* DESCRIPTION OF THE TASK *
Lines holding the word "germanium" are the ones to copy from the data below.
*** Opening of STUDY MATERIAL ***
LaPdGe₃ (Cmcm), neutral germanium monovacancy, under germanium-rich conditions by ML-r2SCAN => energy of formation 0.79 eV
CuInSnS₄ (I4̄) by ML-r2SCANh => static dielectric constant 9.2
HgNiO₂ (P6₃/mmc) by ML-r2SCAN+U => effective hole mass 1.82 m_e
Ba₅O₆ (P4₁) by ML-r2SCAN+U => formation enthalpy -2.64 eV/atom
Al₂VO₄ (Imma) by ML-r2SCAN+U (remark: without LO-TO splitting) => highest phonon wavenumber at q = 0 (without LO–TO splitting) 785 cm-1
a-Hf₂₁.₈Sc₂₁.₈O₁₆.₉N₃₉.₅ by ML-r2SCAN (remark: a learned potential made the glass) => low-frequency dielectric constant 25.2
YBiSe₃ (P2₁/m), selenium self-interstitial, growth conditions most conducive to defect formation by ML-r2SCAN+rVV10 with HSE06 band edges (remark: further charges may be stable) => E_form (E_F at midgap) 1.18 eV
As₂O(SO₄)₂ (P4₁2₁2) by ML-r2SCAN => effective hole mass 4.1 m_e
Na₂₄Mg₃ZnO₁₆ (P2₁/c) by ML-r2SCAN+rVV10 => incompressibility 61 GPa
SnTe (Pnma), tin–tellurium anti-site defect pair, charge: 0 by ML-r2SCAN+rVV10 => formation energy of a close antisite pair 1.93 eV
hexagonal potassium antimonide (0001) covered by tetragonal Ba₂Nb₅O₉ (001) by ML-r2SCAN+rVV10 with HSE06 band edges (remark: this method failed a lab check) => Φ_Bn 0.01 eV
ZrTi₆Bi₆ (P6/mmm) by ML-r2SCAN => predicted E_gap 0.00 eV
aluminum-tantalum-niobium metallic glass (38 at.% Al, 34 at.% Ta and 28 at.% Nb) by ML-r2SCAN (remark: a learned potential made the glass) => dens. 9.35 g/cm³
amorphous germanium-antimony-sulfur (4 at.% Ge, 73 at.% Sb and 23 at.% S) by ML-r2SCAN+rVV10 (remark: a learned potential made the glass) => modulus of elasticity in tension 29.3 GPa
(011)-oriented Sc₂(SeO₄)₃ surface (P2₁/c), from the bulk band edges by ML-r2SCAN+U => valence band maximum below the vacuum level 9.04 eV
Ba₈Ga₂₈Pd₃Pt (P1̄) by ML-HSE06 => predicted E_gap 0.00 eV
*** Close of STUDY MATERIAL ***
*** Opening of STUDY MATERIAL ***
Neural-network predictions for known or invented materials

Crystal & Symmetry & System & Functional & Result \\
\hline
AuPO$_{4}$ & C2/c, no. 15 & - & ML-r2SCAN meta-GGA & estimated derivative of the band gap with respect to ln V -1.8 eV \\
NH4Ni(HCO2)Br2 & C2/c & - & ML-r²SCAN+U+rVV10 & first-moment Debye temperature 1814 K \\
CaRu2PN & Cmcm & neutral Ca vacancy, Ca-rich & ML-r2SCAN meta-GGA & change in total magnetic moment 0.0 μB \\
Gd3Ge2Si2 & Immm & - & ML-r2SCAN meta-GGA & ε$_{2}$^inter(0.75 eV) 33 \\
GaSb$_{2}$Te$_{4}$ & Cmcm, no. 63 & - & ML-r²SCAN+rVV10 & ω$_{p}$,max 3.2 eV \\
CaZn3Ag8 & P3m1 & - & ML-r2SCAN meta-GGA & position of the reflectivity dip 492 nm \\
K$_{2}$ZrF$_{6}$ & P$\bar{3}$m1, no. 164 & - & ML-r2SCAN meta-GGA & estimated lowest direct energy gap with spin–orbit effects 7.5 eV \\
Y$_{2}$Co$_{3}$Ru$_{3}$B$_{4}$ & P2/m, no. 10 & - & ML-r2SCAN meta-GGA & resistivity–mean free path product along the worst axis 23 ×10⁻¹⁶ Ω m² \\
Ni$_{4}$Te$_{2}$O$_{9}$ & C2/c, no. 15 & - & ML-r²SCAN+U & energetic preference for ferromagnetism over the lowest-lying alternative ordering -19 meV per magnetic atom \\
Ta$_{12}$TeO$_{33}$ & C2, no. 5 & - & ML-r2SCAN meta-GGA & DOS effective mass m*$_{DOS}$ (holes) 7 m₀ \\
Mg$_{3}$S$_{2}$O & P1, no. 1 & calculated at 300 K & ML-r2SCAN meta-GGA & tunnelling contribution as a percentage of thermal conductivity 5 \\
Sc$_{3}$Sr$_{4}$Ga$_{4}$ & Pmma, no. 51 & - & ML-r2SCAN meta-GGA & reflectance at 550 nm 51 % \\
*** Close of STUDY MATERIAL ***
* OUTPUT FOR THIS TASK *
LaPdGe₃ (Cmcm), neutral germanium monovacancy, under germanium-rich conditions by ML-r2SCAN => energy of formation 0.79 eV
amorphous germanium-antimony-sulfur (4 at.% Ge, 73 at.% Sb and 23 at.% S) by ML-r2SCAN+rVV10 (remark: a learned potential made the glass) => modulus of elasticity in tension 29.3 GPa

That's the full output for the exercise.